EXERCISE: Among the entries below, find the line with "O 7.248 -1.56 -0.017", then quote it and each following line up to and including the line with "Zn 4.773 -7.65 2.592", and nothing else.

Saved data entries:
Relaxed point defects in Zn2PtO4 (Imma)

Each is one defect in a periodic cell, named by the atoms that it adds and removes. Nearby atoms may have rearranged, and its site needn't be the most stable one. Unless it was free, the lattice is the bulk crystal's, which may come from another functional.

One interstitial Pt atom (O48Pt13Zn24, charge +3, atomic moments summing to 1 μB), loosely relaxed in r2SCAN:
85
Lattice="5.8821 0 -8.6709 5.8821 0 8.6709 2.941 -9.1943 4.3355" pbc="T T T"
Pt 5.877 -0.013 -8.627
Zn 7.351 -4.591 -6.504
Zn 5.893 -1.525 -5.584
O 7.479 -4.584 -4.372
Pt 8.818 -6.106 -4.291
O 4.258 -1.511 -4.345
O 7.484 -1.525 -4.3
Zn 5.902 -4.561 -3.082
O 8.812 -9.098 -2.295
O 8.809 -6.214 -2.295
O 8.858 -2.965 -2.314
O 8.724 -0.022 -2.32
Zn 7.352 -7.657 -2.159
Zn 4.411 -1.605 -2.169
O 5.85 -6.21 -2.084
Zn 7.411 -1.603 -2.13
O 5.903 -2.917 -2.024
Zn 8.835 -4.591 -1.249
O 7.122 -7.657 -0.118
O 10.468 -7.656 -0.09
Pt 5.836 -6.109 -0.087
O 4.518 -4.559 0.016
O 7.2 -4.608 -0.011
O 10.426 -4.594 0.036
Pt 5.882 -3.059 -0.002
O 7.248 -1.56 -0.017
O 1.335 -1.525 -0.039
O 4.563 -1.512 0.009
O 10.421 -1.535 -0.037
Pt 5.928 -0.013 0.085
Zn 2.927 -1.526 1.247
Zn 8.845 -1.559 1.254
Zn 9.928 -7.66 1.738
O 5.957 -9.161 1.947
O 5.963 -6.148 1.946
O 11.672 -6.092 2.015
O 5.861 -3.203 2.021
O 11.796 -3.151 2.022
Zn 4.352 -4.514 2.129
Pt 7.352 -7.656 2.167
Zn 7.353 -4.515 2.167
Zn 10.352 -4.516 2.204
O 3.037 -6.095 2.318
O 2.905 -3.153 2.311
O 8.843 -3.203 2.312
O 8.742 -9.164 2.387
O 8.747 -6.153 2.388
Zn 4.773 -7.65 2.592
Zn 5.861 -1.559 3.079
Zn 11.952 -7.653 3.21
Pt 8.774 -0.01 4.248
O 10.213 -7.657 4.336
O 4.276 -4.594 4.298
O 7.504 -4.609 4.344
O 10.189 -4.559 4.318
Pt 2.94 -3.057 4.334
Pt 8.823 -3.061 4.334
Pt 2.945 -0.016 4.289
O 4.238 -7.656 4.422
O 13.396 -7.657 4.429
Pt 8.871 -6.106 4.421
O 7.458 -1.561 4.351
O 4.284 -1.534 4.37
O 7.585 -7.657 4.453
Zn 5.868 -4.591 5.582
O 8.856 -9.104 6.418
O 8.854 -6.21 6.418
O 8.803 -2.916 6.357
Zn 4.411 -7.655 6.501
Zn 7.352 -7.657 6.492
Zn 10.293 -7.656 6.503
Zn 7.293 -1.602 6.464
Zn 4.411 -1.525 6.501
O 5.894 -9.098 6.628
O 11.733 -9.104 6.586
O 5.893 -6.215 6.628
O 5.848 -2.966 6.646
O 5.973 -0.026 6.652
Zn 8.804 -4.561 7.415
O 7.188 -7.657 8.575
Pt 5.887 -6.103 8.624
O 10.373 -7.656 8.672
O 7.227 -4.584 8.705
Pt 5.882 -3.061 8.669
Zn 8.63 -7.657 9.796

One interstitial Pt atom (O48Pt13Zn24, charge +1, atomic moments summing to 0.9 μB), loosely relaxed in r2SCAN:
85
Lattice="5.8821 0 -8.6709 5.8821 0 8.6709 2.941 -9.1943 4.3355" pbc="T T T"
Zn 5.88 -1.482 -5.584
O 7.476 -4.618 -4.378
O 4.238 -1.521 -4.362
Pt 8.819 -3.082 -4.333
O 7.452 -1.588 -4.318
Pt 8.743 -0.004 -4.334
Zn 5.877 -4.569 -3.127
Zn 7.19 -7.652 -2.39
O 8.717 -6.223 -2.353
O 2.869 -0.105 -2.397
O 8.777 -9.071 -2.329
O 8.804 -2.966 -2.306
O 8.734 -0.054 -2.283
O 5.671 -6.215 -2.157
Zn 7.292 -1.648 -2.163
Zn 4.365 -1.495 -2.187
Zn 10.161 -7.638 -2.044
O 5.785 -2.973 -2.046
O 5.885 -0.184 -1.901
Zn 8.805 -4.618 -1.258
O 7.09 -7.673 -0.363
Pt 5.806 -6.115 -0.175
O 7.128 -4.565 -0.103
Pt 11.651 -6.047 0.047
O 4.462 -4.602 0
O 10.362 -4.491 0.042
Pt 5.793 -3.07 -0.03
Pt 11.755 -3.021 0.001
O 7.137 -1.554 0.033
O 1.349 -1.512 -0.029
O 4.439 -1.548 0.027
O 10.425 -1.485 -0.028
Pt 5.779 -0.038 0.091
O 10.107 -7.395 0.188
Pt 8.245 -6.907 1.033
Zn 8.795 -1.539 1.206
Zn 2.887 -1.487 1.303
O 6.375 -6.269 1.824
O 5.828 -3.214 1.996
O 11.794 -3.112 2.028
O 11.81 -6.019 2.061
Zn 1.495 -4.554 2.143
Zn 4.352 -4.509 2.11
Zn 7.347 -4.474 2.165
Zn 10.17 -7.899 2.308
O 3.071 -6.026 2.277
Zn 10.382 -4.432 2.269
O 2.911 -3.138 2.317
O 8.796 -3.14 2.307
Zn 12.71 -7.669 2.531
O 9.113 -5.913 2.475
Zn 5.904 -7.746 3.089
Zn 5.814 -1.568 3.079
Pt 8.762 -0.022 4.236
Pt 2.976 -9.173 4.331
O 4.328 -7.645 4.336
O 13.44 -7.633 4.3
Pt 2.997 -6.104 4.323
O 4.318 -4.587 4.295
O 7.428 -4.572 4.344
Pt 8.779 -3.049 4.346
O 7.431 -1.537 4.328
O 7.412 -7.661 4.404
O 10.045 -7.683 4.351
Pt 8.758 -6.115 4.425
O 10.103 -4.579 4.396
O 4.348 -1.664 4.387
Zn 5.849 -4.577 5.64
O 8.644 -6.248 6.429
O 8.783 -2.936 6.356
O 8.674 -9.092 6.454
Zn 10.147 -7.703 6.456
Zn 4.388 -1.559 6.469
Zn 7.308 -1.512 6.481
O 11.666 -9.101 6.554
Zn 7.198 -7.644 6.561
O 5.771 -0.007 6.627
O 5.759 -9.047 6.658
O 5.712 -6.193 6.702
O 5.874 -2.926 6.662
Zn 8.746 -4.571 7.377
O 10.386 -7.668 8.531
O 7.193 -4.576 8.679
O 7.097 -7.596 8.796
Zn 8.977 -7.631 9.82

O in place of one Zn atom (O49Pt12Zn23, charge -2), loosely relaxed in r2SCAN:
84
Lattice="5.8821 0 -8.6709 5.8821 0 8.6709 2.941 -9.1943 4.3355" pbc="T T T"
Zn 5.866 -1.517 -5.591
O 7.443 -4.555 -4.36
O 4.255 -1.515 -4.358
Pt 8.776 -6.136 -4.329
O 7.494 -1.525 -4.344
Zn 5.875 -4.576 -3.092
O 3.03 -0.069 -2.366
O 8.772 -9.091 -2.306
O 8.779 -6.231 -2.313
O 8.866 -2.994 -2.309
O 8.817 -0.126 -2.327
Zn 7.331 -7.651 -2.157
Zn 10.279 -7.653 -2.183
O 5.837 -6.216 -2.106
Zn 4.342 -1.603 -2.149
Zn 7.441 -1.628 -2.14
O 5.872 -2.968 -2.011
O 5.917 -0.368 -1.859
Zn 8.817 -4.629 -1.256
O 7.091 -7.607 -0.09
O 10.528 -7.632 -0.126
Pt 5.813 -6.097 -0.074
O 7.186 -4.591 -0.048
O 10.432 -4.592 -0.023
O 4.478 -4.534 0.011
Pt 5.858 -3.061 0.018
Pt 11.752 -3.045 0.006
O 1.314 -1.501 0.027
O 10.38 -1.547 -0.025
O 7.24 -1.572 0.052
O 4.531 -1.531 0.067
Pt 5.906 -0.022 0.091
Zn 2.912 -1.528 1.299
Zn 8.852 -1.519 1.281
O 8.815 -8.412 1.621
O 5.894 -6.031 1.929
O 11.746 -6.012 2.001
O 5.852 -3.171 2.044
O 11.717 -3.165 2.033
Zn 10.236 -4.64 2.14
Zn 7.142 -7.547 2.236
Zn 4.414 -4.653 2.189
Zn 13.2 -4.582 2.17
Zn 7.326 -4.548 2.168
O 2.909 -6.005 2.318
O 2.935 -3.175 2.316
O 8.811 -3.135 2.321
O 8.725 -5.919 2.41
Zn 11.65 -7.662 2.99
Zn 5.866 -1.528 3.086
Pt 14.66 -9.164 4.348
O 7.539 -7.666 4.323
O 13.3 -7.652 4.316
O 4.262 -4.611 4.347
Pt 2.94 -3.067 4.33
Pt 8.801 -3.044 4.341
O 10.169 -7.653 4.358
O 4.184 -7.65 4.4
Pt 8.823 -6.102 4.381
O 7.473 -4.579 4.396
O 10.155 -4.552 4.351
O 4.3 -1.564 4.358
O 7.448 -1.539 4.357
Zn 5.866 -4.559 5.623
O 8.819 -6.234 6.43
O 8.773 -2.952 6.371
O 8.803 -9.055 6.452
Zn 7.329 -7.635 6.476
Zn 10.275 -7.641 6.497
Zn 4.44 -1.511 6.487
Zn 7.384 -1.426 6.539
O 5.899 -9.08 6.632
O 11.713 -9.067 6.598
O 5.901 -6.202 6.621
O 5.908 -2.917 6.655
O 5.88 -0.079 6.654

RESPONSE:
O 7.248 -1.56 -0.017
O 1.335 -1.525 -0.039
O 4.563 -1.512 0.009
O 10.421 -1.535 -0.037
Pt 5.928 -0.013 0.085
Zn 2.927 -1.526 1.247
Zn 8.845 -1.559 1.254
Zn 9.928 -7.66 1.738
O 5.957 -9.161 1.947
O 5.963 -6.148 1.946
O 11.672 -6.092 2.015
O 5.861 -3.203 2.021
O 11.796 -3.151 2.022
Zn 4.352 -4.514 2.129
Pt 7.352 -7.656 2.167
Zn 7.353 -4.515 2.167
Zn 10.352 -4.516 2.204
O 3.037 -6.095 2.318
O 2.905 -3.153 2.311
O 8.843 -3.203 2.312
O 8.742 -9.164 2.387
O 8.747 -6.153 2.388
Zn 4.773 -7.65 2.592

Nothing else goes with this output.